What the exercise asks:
Return only the lines running from the first line of the listing through the one with "r2SCAN meta-GGA run on Ca3NbN3", unchanged.

==============================

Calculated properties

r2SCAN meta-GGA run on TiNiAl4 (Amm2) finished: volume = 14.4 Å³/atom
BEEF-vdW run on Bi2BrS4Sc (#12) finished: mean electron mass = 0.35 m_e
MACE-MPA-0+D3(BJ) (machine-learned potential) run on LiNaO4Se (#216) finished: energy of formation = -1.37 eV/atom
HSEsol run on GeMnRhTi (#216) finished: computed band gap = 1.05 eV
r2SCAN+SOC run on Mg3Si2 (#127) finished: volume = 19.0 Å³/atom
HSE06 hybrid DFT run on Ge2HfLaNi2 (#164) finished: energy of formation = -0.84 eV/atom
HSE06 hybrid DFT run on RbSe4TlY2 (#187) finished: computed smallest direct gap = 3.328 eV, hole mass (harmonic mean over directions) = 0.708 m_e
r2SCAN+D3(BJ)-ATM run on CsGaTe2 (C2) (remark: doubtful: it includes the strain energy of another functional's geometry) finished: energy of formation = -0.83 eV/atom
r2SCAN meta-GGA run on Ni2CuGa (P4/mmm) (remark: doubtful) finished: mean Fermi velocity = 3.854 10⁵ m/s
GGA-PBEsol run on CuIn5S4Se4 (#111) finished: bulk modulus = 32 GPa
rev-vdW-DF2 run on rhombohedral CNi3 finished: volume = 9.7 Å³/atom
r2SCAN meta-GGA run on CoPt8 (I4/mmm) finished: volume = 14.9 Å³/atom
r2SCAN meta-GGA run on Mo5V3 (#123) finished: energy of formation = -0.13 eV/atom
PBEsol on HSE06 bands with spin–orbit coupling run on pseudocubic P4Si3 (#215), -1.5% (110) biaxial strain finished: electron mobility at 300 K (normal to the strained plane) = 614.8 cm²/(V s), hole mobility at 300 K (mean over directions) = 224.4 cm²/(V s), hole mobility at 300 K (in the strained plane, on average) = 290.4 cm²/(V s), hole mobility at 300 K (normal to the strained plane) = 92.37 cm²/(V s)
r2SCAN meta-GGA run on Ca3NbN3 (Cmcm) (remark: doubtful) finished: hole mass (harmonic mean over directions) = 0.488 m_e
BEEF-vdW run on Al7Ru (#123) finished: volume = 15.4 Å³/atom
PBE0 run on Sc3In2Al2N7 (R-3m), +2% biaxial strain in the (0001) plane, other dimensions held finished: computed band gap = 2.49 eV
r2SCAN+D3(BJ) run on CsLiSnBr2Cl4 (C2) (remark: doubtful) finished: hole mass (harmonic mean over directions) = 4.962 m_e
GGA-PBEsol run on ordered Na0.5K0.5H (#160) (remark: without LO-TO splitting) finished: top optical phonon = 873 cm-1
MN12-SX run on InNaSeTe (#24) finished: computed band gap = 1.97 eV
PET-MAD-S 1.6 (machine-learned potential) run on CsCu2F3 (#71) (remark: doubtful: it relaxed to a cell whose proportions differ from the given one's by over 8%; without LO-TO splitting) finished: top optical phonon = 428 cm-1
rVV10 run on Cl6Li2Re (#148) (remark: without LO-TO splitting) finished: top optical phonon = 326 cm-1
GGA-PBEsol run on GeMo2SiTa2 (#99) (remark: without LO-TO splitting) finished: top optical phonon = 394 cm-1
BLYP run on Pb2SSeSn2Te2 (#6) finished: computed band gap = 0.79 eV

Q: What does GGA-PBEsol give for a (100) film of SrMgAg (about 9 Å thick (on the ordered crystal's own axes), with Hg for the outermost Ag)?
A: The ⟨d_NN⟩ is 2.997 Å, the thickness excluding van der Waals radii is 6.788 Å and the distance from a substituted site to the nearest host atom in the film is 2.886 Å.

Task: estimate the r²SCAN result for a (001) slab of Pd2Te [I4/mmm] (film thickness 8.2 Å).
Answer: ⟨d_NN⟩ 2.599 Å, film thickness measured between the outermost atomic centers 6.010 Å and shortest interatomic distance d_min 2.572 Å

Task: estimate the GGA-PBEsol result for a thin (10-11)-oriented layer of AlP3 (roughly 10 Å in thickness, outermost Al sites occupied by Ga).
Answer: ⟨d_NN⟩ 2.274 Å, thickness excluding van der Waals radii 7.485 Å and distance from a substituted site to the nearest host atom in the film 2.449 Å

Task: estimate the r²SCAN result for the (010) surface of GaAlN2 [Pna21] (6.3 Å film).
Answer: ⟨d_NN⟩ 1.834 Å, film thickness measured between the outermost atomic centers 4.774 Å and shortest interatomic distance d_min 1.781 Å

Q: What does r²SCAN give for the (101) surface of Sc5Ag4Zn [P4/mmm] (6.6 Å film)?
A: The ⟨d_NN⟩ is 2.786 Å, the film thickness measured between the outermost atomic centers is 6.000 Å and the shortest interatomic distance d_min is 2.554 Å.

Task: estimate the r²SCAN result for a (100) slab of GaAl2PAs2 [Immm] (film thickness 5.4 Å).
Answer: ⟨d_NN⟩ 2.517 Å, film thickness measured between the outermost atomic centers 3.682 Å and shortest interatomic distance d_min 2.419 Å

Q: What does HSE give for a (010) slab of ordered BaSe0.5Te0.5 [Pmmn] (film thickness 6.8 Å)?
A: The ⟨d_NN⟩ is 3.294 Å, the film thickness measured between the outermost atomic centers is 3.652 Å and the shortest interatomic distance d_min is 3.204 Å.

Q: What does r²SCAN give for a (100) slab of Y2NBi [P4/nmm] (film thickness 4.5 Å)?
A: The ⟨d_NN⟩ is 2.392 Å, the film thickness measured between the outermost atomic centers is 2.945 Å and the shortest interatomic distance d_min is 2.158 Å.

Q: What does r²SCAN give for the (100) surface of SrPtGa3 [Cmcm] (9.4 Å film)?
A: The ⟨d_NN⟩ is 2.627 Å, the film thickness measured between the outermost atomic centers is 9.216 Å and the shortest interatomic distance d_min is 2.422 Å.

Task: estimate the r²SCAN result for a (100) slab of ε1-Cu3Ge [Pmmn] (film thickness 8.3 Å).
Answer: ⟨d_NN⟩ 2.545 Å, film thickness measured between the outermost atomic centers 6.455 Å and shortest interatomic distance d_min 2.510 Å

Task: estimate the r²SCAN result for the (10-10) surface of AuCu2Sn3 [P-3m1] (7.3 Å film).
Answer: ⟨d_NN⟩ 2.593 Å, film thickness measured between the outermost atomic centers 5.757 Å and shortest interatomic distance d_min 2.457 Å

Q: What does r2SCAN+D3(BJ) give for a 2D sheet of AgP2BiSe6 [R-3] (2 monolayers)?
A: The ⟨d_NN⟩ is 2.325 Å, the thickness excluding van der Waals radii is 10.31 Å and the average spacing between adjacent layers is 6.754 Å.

==============================

Answer for this exercise:
Calculated properties

r2SCAN meta-GGA run on TiNiAl4 (Amm2) finished: volume = 14.4 Å³/atom
BEEF-vdW run on Bi2BrS4Sc (#12) finished: mean electron mass = 0.35 m_e
MACE-MPA-0+D3(BJ) (machine-learned potential) run on LiNaO4Se (#216) finished: energy of formation = -1.37 eV/atom
HSEsol run on GeMnRhTi (#216) finished: computed band gap = 1.05 eV
r2SCAN+SOC run on Mg3Si2 (#127) finished: volume = 19.0 Å³/atom
HSE06 hybrid DFT run on Ge2HfLaNi2 (#164) finished: energy of formation = -0.84 eV/atom
HSE06 hybrid DFT run on RbSe4TlY2 (#187) finished: computed smallest direct gap = 3.328 eV, hole mass (harmonic mean over directions) = 0.708 m_e
r2SCAN+D3(BJ)-ATM run on CsGaTe2 (C2) (remark: doubtful: it includes the strain energy of another functional's geometry) finished: energy of formation = -0.83 eV/atom
r2SCAN meta-GGA run on Ni2CuGa (P4/mmm) (remark: doubtful) finished: mean Fermi velocity = 3.854 10⁵ m/s
GGA-PBEsol run on CuIn5S4Se4 (#111) finished: bulk modulus = 32 GPa
rev-vdW-DF2 run on rhombohedral CNi3 finished: volume = 9.7 Å³/atom
r2SCAN meta-GGA run on CoPt8 (I4/mmm) finished: volume = 14.9 Å³/atom
r2SCAN meta-GGA run on Mo5V3 (#123) finished: energy of formation = -0.13 eV/atom
PBEsol on HSE06 bands with spin–orbit coupling run on pseudocubic P4Si3 (#215), -1.5% (110) biaxial strain finished: electron mobility at 300 K (normal to the strained plane) = 614.8 cm²/(V s), hole mobility at 300 K (mean over directions) = 224.4 cm²/(V s), hole mobility at 300 K (in the strained plane, on average) = 290.4 cm²/(V s), hole mobility at 300 K (normal to the strained plane) = 92.37 cm²/(V s)
r2SCAN meta-GGA run on Ca3NbN3 (Cmcm) (remark: doubtful) finished: hole mass (harmonic mean over directions) = 0.488 m_e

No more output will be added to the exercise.